## YOUR ASSIGNMENT
All lines from the entries below that contain the string "silicate" should be copied out.

--- SOURCE RECORDS Enclosed Below ---

Surrogate-model predictions for materials that may not exist (not first-principles results)

crystal & symmetry & system & functional & remark & transition level above valence band (0/-1) [eV] \\
\hline
O₁₄Ru₃Zr₃ & P2 & In_Zr defect & ML-r²SCAN with HSE06 band edges & further charges may be stable & 0.4 \\
Li₂MnO₄ & I4₁/a & v_O defect & ML-hybrid DFT (HSE06) & further charges may be stable & 1.8 \\
Al₃NO₃ & R3̄m & Ge_Al defect & ML-DD-RSH-CAM & further charges may be stable & 5.8 \\
In₂Se₃TeZn & P1 & N_Se defect & ML-DD-RSH-CAM & further charges may be stable & 0.9 \\
Pt₃S₂Se & P4₂/mmc & v_S defect & ML-r²SCAN+rVV10 with HSE06 band edges & further charges may be stable & 1.2 \\
AsGa & P6₃mc & Mg_Ga defect & ML-r²SCAN with HSE06 band edges & further charges may be stable & 0.0 \\
AcO₆Ra₂Sb & R3̄ & v_Sb defect & ML-hybrid DFT (HSE06) & further charges may be stable & 1.8 \\
Al₂As₆Cd₂S₁₁Te₃ & C2 & Br_S defect & ML-DD-RSH-CAM & further charges may be stable & 1.6 \\
Cs3AcTa2O8 & P-3m1 & K on Cs's site & ML-r²SCAN with HSE06 band edges & further charges may be stable & 5.7 \\
lithium niobite (LiNbO₂) & - & Hᵢ defect & ML-DD-RSH-CAM & further charges may be stable & 2.1 \\
Ba₄Na₂O₅ & P3̄m1 & v_O defect & ML-r²SCAN with HSE06 band edges & further charges may be stable & 4.0 \\
AlCoRuTi & F4̄3m & v_Co defect & ML-r²SCAN+rVV10 with HSE06 band edges & further charges may be stable & 0.1 \\
Ca₂O₆PtSn & P2₁/c & N_O defect & ML-r²SCAN with HSE06 band edges & further charges may be stable & 1.9 \\
Y3AlN4 & P-43m & interstitial N & ML-hybrid DFT (HSE06) & further charges may be stable & 1.6 \\
Ge₃N₄ & Fd3̄m & B_Ge defect & ML-r²SCAN with HSE06 band edges & further charges may be stable & 0.5 \\
AsP₃Si₂Zn₂ & C2 & Li_Zn defect & ML-hybrid DFT (HSE06) & further charges may be stable & 0.0 \\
Estimates, from a fitted model

# ML-estimated volume per atom [Å³]; ML-estimated bulk modulus K [GPa]; ML-estimated formation enthalpy [eV/atom]; ML-estimated melting point [K]; ML-estimated room-temperature thermal conductivity [W/m·K]
Br12FeH10KN10 (C2/c, #15) is 19.04 11.4 -0.29 391 1.3
InSSr5 is 38.2 24.7 -0.8 1167 0.62
P-3m1 AlYCl is 23.5 47.9 -1.5 1328 5.3
Ce3Te is 30.8 41.2 -0.9 1619 4.2
F7NiRu is 12.68 28.4 -2.0 769 2.5
Ge3MnO18Rb14S2 is 19.82 37.1 -2.0 1072 0.9
Ge3O10Sc2Sr is 12.99 120 -2.8 1724 2.7
RuSi0.51Ge0.49 (P213, #198) is 13.44 195 -0.51 1873 6.8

Estimates, from a fitted model

For each compound: ML-estimated formation enthalpy [eV atom⁻¹]; ML-estimated mean atomic volume [Å³/atom]
TiGeGa2 | -0.42 15.82
LaMo2 | 0.10 21.1
InCl3 [P6_122] | -1.4 26.6
Co0.3SiRu0.7 | -0.56 12.41
V12Fe3Rh | -0.17 13.19
LiTaSiSe2O9 | -2.1 13.07
Si2P2O | -1.0 18.23
SbSeCl | -0.56 26.8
Machine-learning estimates for materials that may not exist (not calculations):

1. Ta2B on Si(100), with interfacial Al: ML-r2SCAN with HSE06 band edges (remark: this method failed a lab check) p-type barrier height 0.7 eV
2. YZr3Bi2Pt (I4/mcm): ML-r²SCAN density ρ 9 g/cc
3. Zr2NbVCuS9 (Cmmm): ML-r2SCAN+rVV10 ΔEf with SOC -1.3 eV per atom
4. Ba4Sn4O11 (Pnnm): ML-r2SCAN+U shifted to the HSE06 gap direct absorption onset at α = 1 μm⁻¹ 1.8 eV
5. Tl2FeS2 (P4mm): ML-r2SCAN+rVV10 hole effective mass along the c axis 3 m₀
6. SrMgAg2Se3 (R-3m): ML-r2SCAN+rVV10 and r2SCAN polaron binding energy Ep (holes) 42 meV
7. AlCoRhSi (F-43m): ML-r²SCAN Im ε_inter at ħω = 1.25 eV 11
8. SrAl2(SeO3)4 (P-1), absolute temperature 300 K: ML-r²SCAN lattice thermal conductivity at a crystallite size of 100 nm 2.2 W m⁻¹ K⁻¹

| Compound | Functional | Remark | Unrelaxed work of separation [J/m²] |
|---|---|---|---|
| crystalline V$_{3}$Ag–alumina interface | ML-r2SCAN | a learned potential made the glass | 2.7 |
| SnZr–hafnium oxide interface | ML-r2SCAN | a learned potential made the glass | 1.6 |
| crystalline Mo$_{3}$NiN$_{4}$–alumina interface, with 4.5 interfacial O atoms per nm² | ML-r2SCAN | a learned potential made the glass | 2.8 |
| Nb$_{3}$Ni–alumina interface | ML-r2SCAN | a learned potential made the glass | 2.6 |
| CrSi3 on amorphous HfO2 | ML-r2SCAN | a learned potential made the glass | 1.8 |
| Tl$_{3}$Zr–alumina interface, with 7 interfacial O atoms per nm² | ML-r2SCAN | a learned potential made the glass | 2.6 |
| crystalline Nb$_{3}$Ru–alumina interface, with 4.5 interfacial O atoms per nm² | ML-r2SCAN | a learned potential made the glass | 2.4 |
| crystalline Hf3MoC4 on amorphous HfSiO4 | ML-r2SCAN | a learned potential made the glass | 1.3 |
| TlIn–alumina interface | ML-r2SCAN | a learned potential made the glass | 0.3 |
| CuZr on amorphous HfSiO4 | ML-r2SCAN | a learned potential made the glass | 2.3 |
| V$_{3}$Bi–hafnium silicate interface, with 7 interfacial O atoms per nm² | ML-r2SCAN | a learned potential made the glass | 1.2 |
| Ir$_{3}$Y–hafnium oxide interface | ML-r2SCAN | a learned potential made the glass | 3.0 |
| crystalline MoW–hafnium silicate interface | ML-r2SCAN | a learned potential made the glass | 1.7 |
| AlSn–alumina interface | ML-r2SCAN | a learned potential made the glass | 1.1 |
| crystalline Ta3ZrCr4 on amorphous HfSiO4 | ML-r2SCAN | a learned potential made the glass | 2.5 |
| crystalline W$_{3}$MoC$_{4}$–hafnium oxide interface | ML-r2SCAN | a learned potential made the glass | 1.6 |
| AlW on amorphous Al2O3 with 2 O/nm² between them | ML-r2SCAN | a learned potential made the glass | 2.1 |
| TaSc on amorphous Al2O3 | ML-r2SCAN | a learned potential made the glass | 4.1 |
| crystalline MoWC$_{2}$–zirconia interface, with 4.5 interfacial O atoms per nm² | ML-r2SCAN | a learned potential made the glass | 3.1 |
| Al$_{3}$Mg–zirconia interface | ML-r2SCAN | a learned potential made the glass | 2.0 |
| crystalline Ni3Ag on amorphous Al2O3 with 7 O/nm² between them | ML-r2SCAN | a learned potential made the glass | 1.9 |
| crystalline VAlC2 on amorphous SiO2 | ML-r2SCAN | a learned potential made the glass | 1.6 |
| crystalline Ti$_{3}$Nb–hafnium oxide interface, with 2 interfacial O atoms per nm² | ML-r2SCAN | a learned potential made the glass | 4.1 |
| TlV–hafnium oxide interface, with 4.5 interfacial O atoms per nm² | ML-r2SCAN | a learned potential made the glass | 2.1 |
| crystal | functional | remark | electron barrier from the first layer into the second [eV] |
|---|---|---|---|
| SrZrxHf1−xO3 (x = 0.5)–PbHfO3 heterointerface on a (001) NaNbO3 substrate | an ML model of a dielectric-dependent hybrid + spin-orbit coupling | this method failed a lab check | -1.77 |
monoclinic CeTiN2 (cerium titanium nitride) [C2/m], migration of the N vacancy, path: the easiest; ML-r2SCAN on a learned potential's paths; migration energy barrier: 2.4 eV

Approximate values from a learned model for materials that may not exist (not simulated directly).

We ran ML-r²SCAN+rVV10 with HSE06 band edges on the Pd2Si(10-10)/Pb2ZrTiO6(110) [perovskite (100)] interface (remark: this method failed a lab check) and found that its Φ_Bp is 2.49 eV.
We ran ML-r²SCAN+rVV10 with HSE06 band edges on the Ti3O(0001)/t-HfO2(101) interface (remark: this method failed a lab check) and found that its Φ_Bp is 4.79 eV.
We ran ML-r²SCAN+rVV10 with HSE06 band edges on the IrSi(101)/Cu2CdSnTe4(001) interface (remark: this method failed a lab check) and found that its Φ_Bp is 0.37 eV.
When P63/mmc Pm(0001) on Pnma SrSnO3(001) is calculated with ML-r²SCAN+rVV10 with HSE06 band edges (remark: this method failed a lab check; 4f levels left out), the Φ_Bp is 3.95 eV.
When the Pt(110)/RuAs2(010) interface is calculated with ML-r²SCAN+rVV10 with HSE06 band edges (remark: this method failed a lab check), the Φ_Bp is 0.89 eV.
When Pnma PdSi(111) on Fm-3m Li3Sb(100), fit 3 is calculated with ML-r²SCAN+rVV10 with HSE06 band edges (remark: this method failed a lab check), the Φ_Bp is 0.20 eV.
We ran ML-r²SCAN+rVV10 with HSE06 band edges on the Co2Si(100)/cubic LaAlO3(110) interface (remark: this method failed a lab check) and found that its Φ_Bp is 3.62 eV.
We ran ML-r²SCAN+rVV10 with HSE06 band edges on the IrGe(011)/ZnSiO3(100) interface (remark: this method failed a lab check) and found that its Φ_Bp is 3.42 eV.
We ran ML-r²SCAN+rVV10 with HSE06 band edges on the MnIr(110)/CdSiAs2(110) interface (remark: this method failed a lab check) and found that its Φ_Bp is 0.82 eV.
We ran ML-r²SCAN+rVV10 with HSE06 band edges on the ZrTe2(0001)/CaZrO3(010) interface (remark: this method failed a lab check) and found that its Φ_Bp is 1.77 eV.
When the PdGe(011)/trigonal Si3N4(10-10) interface is calculated with ML-r²SCAN+rVV10 with HSE06 band edges (remark: this method failed a lab check), the Φ_Bp is 1.94 eV.
We ran ML-r²SCAN+rVV10 with HSE06 band edges on the Zr3O(10-11)/AgAlTe2(110) interface, lattice match 3 (remark: this method failed a lab check) and found that its Φ_Bp is 1.17 eV.
When I4/mmm MoSi2(110) on P4mm BaTiO3(100) is calculated with ML-r²SCAN+rVV10 with HSE06 band edges (remark: this method failed a lab check), the Φ_Bp is 2.96 eV.
When the La2BiO2(101)/Bi2O2Se(101) interface is calculated with ML-r²SCAN+rVV10 with HSE06 band edges (remark: this method failed a lab check), the Φ_Bp is 1.55 eV.
We ran ML-r²SCAN+rVV10 with HSE06 band edges on the MgPd(111)/Ag2SO4(001) interface (remark: this method failed a lab check) and found that its Φ_Bp is 2.27 eV.
We ran ML-r²SCAN+rVV10 with HSE06 band edges on the Ir(111)/Mg2PI(0001) [R-3m] interface, lattice match 2 (remark: this method failed a lab check) and found that its Φ_Bp is 1.30 eV.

--- End of Enclosed SOURCE RECORDS ---

## TASK SOLUTION
| V$_{3}$Bi–hafnium silicate interface, with 7 interfacial O atoms per nm² | ML-r2SCAN | a learned potential made the glass | 1.2 |
| crystalline MoW–hafnium silicate interface | ML-r2SCAN | a learned potential made the glass | 1.7 |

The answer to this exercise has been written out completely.